**What to work on:** Beneath this task are records; print exactly the stretch of them from the line with "Zr2Pt2AlSb [I-42d] by" through the line with "SrBaTi2S6: 78 0.65", both ends included.

-----

rhombohedral Ga4CdSb4S [R3m], (11-20) slab by ML-r²SCAN → surface energy γ 0.50 J/m2
W9Tc11Au3Ge37 [P4mm] by ML-r²SCAN → formation energy -0.05 eV/atom
HfZn2/Ge(111) by ML-r²SCAN → interfacial energy σ 0.43 J/m2
monoclinic yttrium niobium nitride YNb3N3 [Cm] by ML-GGA-PBEsol → formation energy -1.34 eV/atom
hexagonal ZnSc4N2In [P-6m2], neutral N vacancy, N-rich by ML-r²SCAN → energy of formation 4.86 eV
GdSi2 on 4H-SiC(0001) by ML-r²SCAN → interfacial energy σ 1.51 J/m2
KTaO3/SrSnO3 on KTa0.75Nb0.25O3(001) by an ML model of a dielectric-dependent hybrid + spin-orbit coupling (remark: this method failed a lab check) → valence band offset ΔEv (positive if lower in SrSnO3) 0.46 eV
Sc(0001) on GeO2(100) (rutile structure) by ML-r²SCAN+rVV10 with HSE06 band edges → ΦBn 0.16 eV
amorphous Se0.55S0.31Ge0.14 by ML-r²SCAN+rVV10 (remark: a learned potential made the glass) → formation energy per atom -0.03 eV/atom
tetragonal Hf5Te4(110) grown on tetragonal AgGaS2(110) by ML-r²SCAN+rVV10 (remark: this method failed a lab check) → interface separation energy 0.84 J/m2
tetragonal nickel platinum silicide NiPt4Si3 [I4/mmm] by ML-r²SCAN → bulk modulus 220 GPa
amorphous Si0.8Sc0.2O1.9 on InGaAs2 by ML-r²SCAN with hybrid band edges (remark: a learned potential made the glass; this method failed a lab check) → electron injection barrier 4.41 eV
tetragonal Co2Ge (dicobalt germanide) [P4/nmm] by ML-r²SCAN → bulk modulus 170 GPa
triclinic Sc2Mn6Gd7SrO20 [P1] by ML-r²SCAN+U → effective mass of electrons 1.78 m0
monoclinic Ta2RuGa2 intermetallic [C2/m] by ML-r²SCAN → formation energy -0.32 eV/atom
Ti0.59Ca0.33Mo0.08 glass by ML-r²SCAN (remark: a learned potential made the glass) → volumetric mass density 3.21 g cm⁻³
orthorhombic Mg5NiAg2 intermetallic [Pbam], (111) slab by ML-r²SCAN → surface energy γ 0.96 J/m2
tetragonal thallium silver gallium sulfide TlAg2GaS4 [I-4] by ML-r²SCAN → electronic contribution to the dielectric constant 8.1
monolayer PtSe2 on a Sn(100) electrode by ML-r²SCAN+rVV10 with HSE06 band edges (remark: this method failed a lab check) → ΦBn 0.71 eV
amorphous Ge37Se57S6 by ML-r²SCAN with HSE06's shift (remark: a learned potential made the glass; this method failed a lab check) → estimated Tauc bandgap Eg 1.43 eV
amorphous Si96Al4 oxide by ML-HSE06 (remark: a learned potential made the glass) → estimated gap with tail states 6.26 eV
amorphous Al0.44Zr0.43Si0.13O1.78 by ML-r²SCAN+rVV10 (remark: a learned potential made the glass) → formation energy per atom -3.38 eV/atom
monoclinic Ca4AsBr5 [C2/m] by ML-r²SCAN+rVV10 → effective mass of electrons 0.53 m0
tetragonal CuAl2(110) grown on hexagonal CdBr2(0001) by ML-r²SCAN+rVV10 (remark: this method failed a lab check) → interface separation energy 0.24 J/m2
| formula | symmetry | system | method | result |
|---|---|---|---|---|
| AgAsS3 | C2/c | - | ML-r²SCAN | shear modulus G 8 GPa |
| CaSr5Te6 | P6_1 | - | ML-r²SCAN | static k value 11 |
| monoclinic Ca3V2O8(100)/tetragonal BiOF(001) interface | - | - | ML-r2SCAN+rVV10 with HSE06 band edges | valence-band edge of the film above that of the substrate 0.0 eV |
| Cu2PuV2S6·8H2O(10-1) surface | C2/c | from the bulk band edges | ML-HSE06 | E_vac − E_VBM 6.1 eV |
| MoMgB4 | Pmmm | - | ML-r²SCAN | shear modulus G 199 GPa |
| Mg4OSe3(110) surface | Pmn2_1 | - | ML-r²SCAN | specific surface energy 0.6 J/m2 |
| ZnScPO(001) surface | P4/nmm | - | ML-r²SCAN | specific surface energy 0.8 J/m2 |
| SnCd2SiN4(010) surface | Pc | - | ML-r2SCAN+rVV10 | E_vac − E_VBM 5.1 eV |
| BiSnTe2 | Pmna | (001) surface | ML-r2SCAN+rVV10 | specific surface energy 0.3 J/m2 |
| glassy Al2O3-TiO2-Ta2O5-SiO2 (molar ratio 23.2:46.5:17.6:12.7) | - | - | an ML model of a learned potential | mass density (ρ) 4.6 g/cm^3 |
| ordered Sr0.5Ca0.5O2 | C2/m | neutral oxygen vacancy, oxygen-rich environment | ML-r²SCAN | E_form 0.5 eV |
| AuGa2/InGaAs2(001) stack | - | - | ML-r²SCAN | interfacial energy γ 0.6 J/m2 |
Values estimated by a neural network for possibly hypothetical materials (not simulated directly).

Hf5ZrIn6 [Cmmm] by ML-HSE06 hybrid DFT → estimated energy band gap 0.00 eV
NaCuSi10S21 [P2/c] by ML-HSE06 hybrid DFT → estimated energy band gap 3.08 eV
barium cuprate [Cmcm] by ML-HSE06 hybrid DFT → estimated energy band gap 3.06 eV
SrRhAsF [P4/nmm] by ML-HSE06 hybrid DFT → estimated energy band gap 0.00 eV
Ag3PtBr6F2 [C2/m] by ML-HSE06 hybrid DFT → estimated energy band gap 0.00 eV
Ag2HgSiSeS3 [Cm] by ML-G0W0 with spin-orbit coupling → estimated energy band gap 1.41 eV
MnIn2O4 [Fd-3m] by ML-HSEsol → estimated energy band gap 2.27 eV
Rb6MoN4 [P21/c] by ML-HSE06 hybrid DFT → estimated energy band gap 1.96 eV
Zr2Pt2AlSb [I-42d] by ML-HSE06 hybrid DFT → estimated energy band gap 1.45 eV
Sr2AgP [P1] by ML-DD-r2SCANH → estimated energy band gap 0.69 eV
Rb2PtO2 [I4/mmm] by ML-DD-RSH-CAM with spin-orbit coupling → estimated energy band gap 4.85 eV
Sb16Mn2Zr10O49 [P1] by ML-HSE06 hybrid DFT → estimated energy band gap 2.63 eV
Al9TcGe2F3 [Cmmm] by ML-HSE06 hybrid DFT → estimated energy band gap 0.00 eV
KCaTaSeS3 [P-1] by ML-HSE06 hybrid DFT → estimated energy band gap 3.05 eV
BaSr2Cu3Pb3O12 [R-3] by ML-HSE06 hybrid DFT → estimated energy band gap 0.96 eV
Be2GaPN4 [I-42m] by ML-HSE06 hybrid DFT → estimated energy band gap 5.06 eV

| Formula | Space group | Case | Method | Remark | Result |
|---|---|---|---|---|---|
| trirutile ZnSb<sub>2</sub>O<sub>6</sub> | - | Li<sub>Zn</sub> defect, under the most favorable growth conditions for the defect | ML-r2SCAN with HSE06 band edges | further charges may be stable | formation energy (E<sub>F</sub> = E<sub>g</sub>/2) 1.37 eV |
| Cu(001) coating on Ca-terminated CaTiO<sub>3</sub>(010) | - | - | ML-r2SCAN+rVV10 with HSE06 band edges | - | n-SBH 0.96 eV |
| FeLi<sub>2</sub>F<sub>4</sub> | P2<sub>1</sub>/c, #14 | - | ML-r2SCAN+U | without LO-TO splitting | top zone-centre optical mode 535 cm^-1 |
| Al<sub>9</sub>Ir<sub>3</sub>Y<sub>2</sub> | C2/c, #15 | - | ML-DFT-r2SCAN | - | predicted E<sub>gap</sub> 0.00 eV |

Estimates, from a fitted model

# ML-estimated relative permittivity; ML-estimated band gap [eV]
PbZr0.4Hf0.6O3: 167 3.5
Li0.9Ba2Cu2.1O6: 14.4 1.2
Sr3Ta2CoSe9: 22.0 0.9
RbNbMgO4 (No. 95): 8.5 4.8
GdYS2O: 20.3 2.9
K7BaLu2Ga15O30: 9.2 4.3
Rb2ZnPtBr2F18: 4.82 3.0
Cs2CaBr2N2O12: 6.5 4.6
CsLuP4O12: 6.0 7.5
SrBaTi2S6: 78 0.65
Ca4YBi3Te10: 44.1 0.62
Ba5Y8Sn4S2.1O18.9: 20.0 2.8
Ba2MgGe2S7: 9.0 3.2
Si3Bi2O9: 9.0 4.7
Ba3O11Sb2ZnZr: 18.8 4.2
Nd1.88La0.12NiO4: 26.7 3.5
Sm3Y3Al2O12: 14.7 5.9
FeY2S4: 11.9 1.6
SrIrSnO5: 13.7 0.9
Ba2InPO6: 16.4 4.0
CoCdO2: 15.0 2.0
RbBr4Al3O5Te: 5.9 4.2
TaTm3TiCo2O12: 20.2 2.1
NiWS4: 14.5 0.8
formula, space group, case, theory, remark, result
a-SiO₂/a-HfO₂ (oxide layer: 50% V + 50% Pm), -, -, ML-r2SCAN, a learned potential made the glass; this method failed a lab check; the HfO2 is largely crystalline, Vt shift -0.317 V
SrIrSn, C2/m, (001) surface, ML-r2SCAN, -, γ_surf 0.53 J m-2
Ba2ThO4, Pbca, (210) surface, ML-r²SCAN+U, -, γ_surf 0.72 J m-2
Y4Zr13Al5Si12Ir3, C2/m, -, ML-r2SCAN, -, estimated band gap 0.00 eV
tetragonal Ca₃ZnTe₃SeO₁₆(100) surface, "I-4, tetragonal", -, ML-r2SCAN, -, γ_surf 0.55 J m-2
orthorhombic Y₃Zr₂Zn₃(011) surface, "Immm, orthorhombic", -, ML-r2SCAN, -, vacuum work function 3.32 eV
amorphous As20Te40Se40, -, -, ML-r²SCAN with HSE06's shift, a learned potential made the glass; this method failed a lab check, estimated Tauc-plot optical bandgap 0.87 eV
R32 Ni3S2(10-11) on R3m BaTiO3(11-20), -, -, ML-r²SCAN+rVV10 with HSE06 band edges, this method failed a lab check, Schottky barrier height for electrons 0.40 eV
Co₈₅Ti₆Pt₉ metallic glass, -, -, ML-r2SCAN, a learned potential made the glass, formation energy per atom 0.01 eV per atom
rhombohedral SrCdP₄O₁₂(0001) surface, "R32, rhombohedral", from the bulk band edges, ML-r2SCAN, -, ionization potential (IP) 6.50 eV
monoclinic C₁₆H₉NO₆, "Pc, monoclinic", -, ML-r²SCAN+rVV10, -, electron effective mass 7.3 m₀
trigonal CaPdO₃, "P31m, trigonal", -, ML-HSE06, -, estimated band gap 2.66 eV
monoclinic Ga₃₂O₄₇S, "C2, monoclinic", -, ML-r2SCAN, -, optical permittivity ε_opt 3.84
a-N₃₀C₇₀ (2.478 g/cm3), -, -, ML-r²SCAN+rVV10, a learned potential made the glass, Young's modulus 297 GPa
monoclinic ZnBeO₂, "Cm, monoclinic", -, ML-r2SCAN, -, static dielectric constant 8.2
Zr18Mn5Nb10, Cm, -, ML-PBEsol, -, E_f 0.02 eV per atom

According to ML-HSE06, the (011) surface of Rb3PO4 (P2/c) (from the bulk band edges) has an ionization energy of 4.6 eV.

At the ML-r2SCAN level, AuNi3Zr8 (#21) shows a shear modulus of 24 GPa.

According to ML-r2SCAN, Zn2Ta3B (#63) has a shear modulus of 122 GPa.

According to ML-r²SCANh, BiInO3 (Pna21) (remark: without LO-TO splitting) has a highest zone-center phonon frequency of 618 cm-1.

At the ML-r2SCAN level, amorphous Mo43Ti51Fe6 (remark: a learned potential made the glass) shows a density of 7.1 g/cm³.

At the ML-r2SCAN level, As2Mg2O5 (Cmc21) (temperature: 300) shows a mean lattice thermal conductivity with one isotope of each element at 300 K by the Boltzmann equation in r2SCAN of 5 W/(m K).

According to ML-PBEsol, ordered Mo0.75W0.25Se (#194) has a phonon-limited resistivity at 300 K of 160 μΩ cm.

At the ML-r2SCAN level, the Sc–V exchange defect in VScO4 (#141) (charge: 0) shows an energy to exchange two nearby atoms of 4.8 eV.

According to ML-r²SCAN+rVV10, HgAg2SiSe3S (#31) (temperature: 300) has a mean lattice thermal conductivity with one isotope of each element at 300 K by the Boltzmann equation in r2SCAN of 0.30 W/(m K).

At the ML-r2SCAN level, MoMg4LaLiC3N10 (#19) shows an electronic permittivity of 4.4.

At the ML-HSE06 + spin-orbit coupling level, In0.1875Al0.0625Ga0.75As/GaAs0.125P0.875 on GaP(001) (remark: this method failed a lab check) shows a hole barrier from the first layer into the second of 0.7 eV.

At the ML-HSE06 level, the N_Se defect in Mg2P2Se6 (#148) (remark: further charges may be stable) shows a transition level above valence band (0/-1) of 0.5 eV.

At the ML-r²SCAN+rVV10 with HSE06 band edges level, the tantalum diselenide/monolayer tin monosulfide junction (remark: this method failed a lab check) shows an electron barrier of 1.9 eV.

At the ML-r2SCAN level, a (201)-oriented surface of Al3MgRu2 (#19) shows a surface energy of 1.8 J/m2.

According to ML-r2SCAN, amorphous Si62La38 oxynitride with 21% N (remark: a learned potential made the glass) has a formation energy of -2.8 eV/atom.

At the ML-r²SCAN+rVV10 with HSE06 band edges level, Mg on In's site in HgIn4P4S (R3m) (in the growth that favours it most) (remark: further charges may be stable) shows a formation energy with Fermi level in mid gap of 1.5 eV.

According to ML-r2SCAN, HgCdB2CO3 (#2) (for T = 300 K) has an isotopically pure lattice thermal conductivity of 4 W/(m K).

At the ML-r²SCAN+rVV10 level, the Va_Te× defect in Be3MgTe4 (#31) (Te-rich) shows a formation energy of 4.0 eV.

According to ML-r2SCAN, the (11-2) surface of Sr3Ca2Si2N6 (C2/c) has a surface energy of 1.0 J/m2.

At the ML-r²SCAN+rVV10 level, RbLa7O2N6 (I-4m2) shows a predicted band gap of 0.7 eV.

According to ML-r²SCAN+rVV10 with HSE06 band edges, the magnesium(10-10)/monolayer MoSSe (Se side down) junction (remark: this method failed a lab check) has an electron barrier of 0.5 eV.

According to ML-r²SCAN, quasi-harmonic to first order, Ni6HfSi4 (#166) has a mean linear thermal expansion at 300 K by r2SCAN of 12 10⁻⁶/K.

At the ML-r2SCAN level, ThSeO6H2 (#62) (remark: without LO-TO splitting) shows a highest zone-center phonon frequency of 3775 cm-1.

At the ML-r²SCAN with HSE06's shift level, a-Si0.65B0.19Ta0.16O1.675N0.207 (remark: a learned potential made the glass; this method failed a lab check) shows a predicted Tauc gap of 4.7 eV.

-----

**Solution to this task:**
Zr2Pt2AlSb [I-42d] by ML-HSE06 hybrid DFT → estimated energy band gap 1.45 eV
Sr2AgP [P1] by ML-DD-r2SCANH → estimated energy band gap 0.69 eV
Rb2PtO2 [I4/mmm] by ML-DD-RSH-CAM with spin-orbit coupling → estimated energy band gap 4.85 eV
Sb16Mn2Zr10O49 [P1] by ML-HSE06 hybrid DFT → estimated energy band gap 2.63 eV
Al9TcGe2F3 [Cmmm] by ML-HSE06 hybrid DFT → estimated energy band gap 0.00 eV
KCaTaSeS3 [P-1] by ML-HSE06 hybrid DFT → estimated energy band gap 3.05 eV
BaSr2Cu3Pb3O12 [R-3] by ML-HSE06 hybrid DFT → estimated energy band gap 0.96 eV
Be2GaPN4 [I-42m] by ML-HSE06 hybrid DFT → estimated energy band gap 5.06 eV

| Formula | Space group | Case | Method | Remark | Result |
|---|---|---|---|---|---|
| trirutile ZnSb<sub>2</sub>O<sub>6</sub> | - | Li<sub>Zn</sub> defect, under the most favorable growth conditions for the defect | ML-r2SCAN with HSE06 band edges | further charges may be stable | formation energy (E<sub>F</sub> = E<sub>g</sub>/2) 1.37 eV |
| Cu(001) coating on Ca-terminated CaTiO<sub>3</sub>(010) | - | - | ML-r2SCAN+rVV10 with HSE06 band edges | - | n-SBH 0.96 eV |
| FeLi<sub>2</sub>F<sub>4</sub> | P2<sub>1</sub>/c, #14 | - | ML-r2SCAN+U | without LO-TO splitting | top zone-centre optical mode 535 cm^-1 |
| Al<sub>9</sub>Ir<sub>3</sub>Y<sub>2</sub> | C2/c, #15 | - | ML-DFT-r2SCAN | - | predicted E<sub>gap</sub> 0.00 eV |

Estimates, from a fitted model

# ML-estimated relative permittivity; ML-estimated band gap [eV]
PbZr0.4Hf0.6O3: 167 3.5
Li0.9Ba2Cu2.1O6: 14.4 1.2
Sr3Ta2CoSe9: 22.0 0.9
RbNbMgO4 (No. 95): 8.5 4.8
GdYS2O: 20.3 2.9
K7BaLu2Ga15O30: 9.2 4.3
Rb2ZnPtBr2F18: 4.82 3.0
Cs2CaBr2N2O12: 6.5 4.6
CsLuP4O12: 6.0 7.5
SrBaTi2S6: 78 0.65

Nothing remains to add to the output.